* Goal of the exercise *
Please copy every line from the records below that contains the string "slab".

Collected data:
● ● ● ● ● ● ●
- TiAl2 (space group I41/amd), Co substituting for Ti, 1 in 8: DFT-LDA (remark: doubtful: it includes the strain energy of another functional's geometry) substitution energy E_sub 1.2 eV
- La2ScZn (110) surface (space group P4mm), 10.0-Å-thick slab: r²SCAN+SOC (remark: doubtful: it includes the strain energy of another functional's geometry) surface energy σ 0.8 J m⁻²
- Cs2SeF4Cl2 (space group I4/m), S on the Cl site, 1 of 8 replaced: GGA-PBEsol total spin moment ms of the cell 1 μ_B, maximum spin magnetic moment on a single atom 0.267 μ_B
- TiIrCo4 (space group F-43m), Cu on the Co site, 1 of 16 replaced: rMS-RPBEl (remark: doubtful) D(E) averaged from about 0.4 eV below to about 0.4 eV above EF 0.997 states/eV per atom, spin polarisation of the electronic states near the Fermi level -49.17 %, total spin moment ms of the cell 23.36 μ_B, maximum spin magnetic moment on a single atom 1.699 μ_B
- Fe7Pt (space group Im-3m), neutral Fe vacancy (next to 6 Fe and 2 Pt), 32-site supercell, μ_Pt at the Pt-rich limit: r2SCAN meta-GGA E_f 1.9 eV
- Y3CuGeSe7 (space group P6_3): WC calculated largest spacing between adjacent energy levels near the Fermi level 1.151 eV, calculated gap between the highest occupied and lowest unoccupied levels 1.151 eV
- Cs2PaF7 (001) surface (space group C2/c), 7.0-Å-thick slab: HSE06 hybrid DFT calculated bandgap energy 6.7 eV
- Zr2TiAu (space group P4/mmm), neutral Zr antisite on the Ti site, 32-atom supercell, elemental reference states: r2SCAN meta-GGA E_f 0.0 eV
● ● ● ● ● ● ●
* Exercise response *
- La2ScZn (110) surface (space group P4mm), 10.0-Å-thick slab: r²SCAN+SOC (remark: doubtful: it includes the strain energy of another functional's geometry) surface energy σ 0.8 J m⁻²
- Cs2PaF7 (001) surface (space group C2/c), 7.0-Å-thick slab: HSE06 hybrid DFT calculated bandgap energy 6.7 eV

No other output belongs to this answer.